- [PROMPT]:
Could you set down exactly the lines in the records below between the line holding "Within DFT (r2SCAN), Ruddlesden–Popper" and the line holding "volume 19.4 Å^3/atom", inclusive?

- [EXTRACTED DATA]:
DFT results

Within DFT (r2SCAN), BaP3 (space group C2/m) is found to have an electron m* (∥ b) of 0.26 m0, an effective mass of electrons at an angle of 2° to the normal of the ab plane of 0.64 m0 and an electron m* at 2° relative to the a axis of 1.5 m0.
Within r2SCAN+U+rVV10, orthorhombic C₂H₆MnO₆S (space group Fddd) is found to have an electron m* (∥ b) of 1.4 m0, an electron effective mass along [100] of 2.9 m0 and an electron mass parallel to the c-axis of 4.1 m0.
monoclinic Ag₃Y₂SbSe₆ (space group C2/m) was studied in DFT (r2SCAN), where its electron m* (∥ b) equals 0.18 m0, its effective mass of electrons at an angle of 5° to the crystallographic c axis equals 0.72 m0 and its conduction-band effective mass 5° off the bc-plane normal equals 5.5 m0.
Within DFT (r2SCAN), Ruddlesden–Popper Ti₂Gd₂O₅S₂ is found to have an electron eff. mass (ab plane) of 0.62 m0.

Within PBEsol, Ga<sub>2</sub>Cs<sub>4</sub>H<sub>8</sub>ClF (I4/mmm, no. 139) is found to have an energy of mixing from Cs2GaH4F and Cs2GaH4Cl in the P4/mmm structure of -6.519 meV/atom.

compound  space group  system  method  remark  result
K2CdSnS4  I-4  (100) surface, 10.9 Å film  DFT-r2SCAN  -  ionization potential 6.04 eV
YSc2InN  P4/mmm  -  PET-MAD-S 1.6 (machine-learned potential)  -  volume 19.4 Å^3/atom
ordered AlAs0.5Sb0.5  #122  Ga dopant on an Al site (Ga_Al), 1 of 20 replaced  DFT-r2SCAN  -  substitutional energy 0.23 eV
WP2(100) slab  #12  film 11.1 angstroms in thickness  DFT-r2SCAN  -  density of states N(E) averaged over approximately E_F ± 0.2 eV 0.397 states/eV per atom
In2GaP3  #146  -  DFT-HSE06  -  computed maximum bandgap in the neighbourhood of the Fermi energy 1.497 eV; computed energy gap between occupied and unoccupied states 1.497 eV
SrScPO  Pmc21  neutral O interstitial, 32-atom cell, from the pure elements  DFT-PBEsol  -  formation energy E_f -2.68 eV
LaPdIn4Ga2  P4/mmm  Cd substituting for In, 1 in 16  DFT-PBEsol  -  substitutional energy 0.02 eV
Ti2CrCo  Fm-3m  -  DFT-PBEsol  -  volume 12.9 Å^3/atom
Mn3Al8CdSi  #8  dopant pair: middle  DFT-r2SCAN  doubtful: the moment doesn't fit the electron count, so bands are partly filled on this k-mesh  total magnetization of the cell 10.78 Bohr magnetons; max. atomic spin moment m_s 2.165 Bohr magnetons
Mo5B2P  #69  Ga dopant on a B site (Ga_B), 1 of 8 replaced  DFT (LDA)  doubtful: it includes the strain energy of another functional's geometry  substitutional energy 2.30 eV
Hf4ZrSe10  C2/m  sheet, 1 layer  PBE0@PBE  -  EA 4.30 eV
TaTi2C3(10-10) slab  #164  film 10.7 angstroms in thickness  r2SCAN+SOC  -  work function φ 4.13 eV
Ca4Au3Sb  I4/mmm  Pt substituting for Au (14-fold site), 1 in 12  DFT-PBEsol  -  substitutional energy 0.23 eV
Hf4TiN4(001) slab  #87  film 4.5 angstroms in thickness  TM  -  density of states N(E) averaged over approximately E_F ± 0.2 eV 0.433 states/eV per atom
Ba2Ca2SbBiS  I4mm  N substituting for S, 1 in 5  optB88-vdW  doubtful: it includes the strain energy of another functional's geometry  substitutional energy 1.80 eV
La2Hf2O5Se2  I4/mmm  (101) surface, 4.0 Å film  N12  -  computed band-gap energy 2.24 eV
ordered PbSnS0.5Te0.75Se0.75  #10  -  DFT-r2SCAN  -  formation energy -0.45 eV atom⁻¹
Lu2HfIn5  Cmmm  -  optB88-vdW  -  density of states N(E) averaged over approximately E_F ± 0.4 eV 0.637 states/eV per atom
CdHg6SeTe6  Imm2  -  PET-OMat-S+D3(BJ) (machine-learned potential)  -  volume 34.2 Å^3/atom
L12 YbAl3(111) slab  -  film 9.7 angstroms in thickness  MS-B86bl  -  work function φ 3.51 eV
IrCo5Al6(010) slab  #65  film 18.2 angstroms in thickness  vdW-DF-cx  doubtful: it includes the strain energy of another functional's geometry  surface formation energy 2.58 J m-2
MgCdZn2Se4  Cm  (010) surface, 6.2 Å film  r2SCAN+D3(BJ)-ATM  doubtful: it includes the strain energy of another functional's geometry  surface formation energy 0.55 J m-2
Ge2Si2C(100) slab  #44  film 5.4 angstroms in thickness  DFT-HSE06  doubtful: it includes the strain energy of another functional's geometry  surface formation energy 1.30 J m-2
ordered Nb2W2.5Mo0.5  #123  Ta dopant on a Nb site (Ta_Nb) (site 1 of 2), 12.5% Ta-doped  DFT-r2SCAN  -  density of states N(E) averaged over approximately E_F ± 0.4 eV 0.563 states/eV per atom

--

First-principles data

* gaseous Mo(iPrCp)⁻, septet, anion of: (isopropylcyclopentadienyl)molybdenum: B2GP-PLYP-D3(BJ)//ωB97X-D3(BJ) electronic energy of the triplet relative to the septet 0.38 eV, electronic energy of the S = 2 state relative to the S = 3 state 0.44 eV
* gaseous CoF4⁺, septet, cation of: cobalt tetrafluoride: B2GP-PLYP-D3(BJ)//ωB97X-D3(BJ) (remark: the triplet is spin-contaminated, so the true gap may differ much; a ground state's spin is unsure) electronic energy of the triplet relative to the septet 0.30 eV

- [RESPONSE TO THE EXERCISE]:
Within DFT (r2SCAN), Ruddlesden–Popper Ti₂Gd₂O₅S₂ is found to have an electron eff. mass (ab plane) of 0.62 m0.

Within PBEsol, Ga<sub>2</sub>Cs<sub>4</sub>H<sub>8</sub>ClF (I4/mmm, no. 139) is found to have an energy of mixing from Cs2GaH4F and Cs2GaH4Cl in the P4/mmm structure of -6.519 meV/atom.

compound  space group  system  method  remark  result
K2CdSnS4  I-4  (100) surface, 10.9 Å film  DFT-r2SCAN  -  ionization potential 6.04 eV
YSc2InN  P4/mmm  -  PET-MAD-S 1.6 (machine-learned potential)  -  volume 19.4 Å^3/atom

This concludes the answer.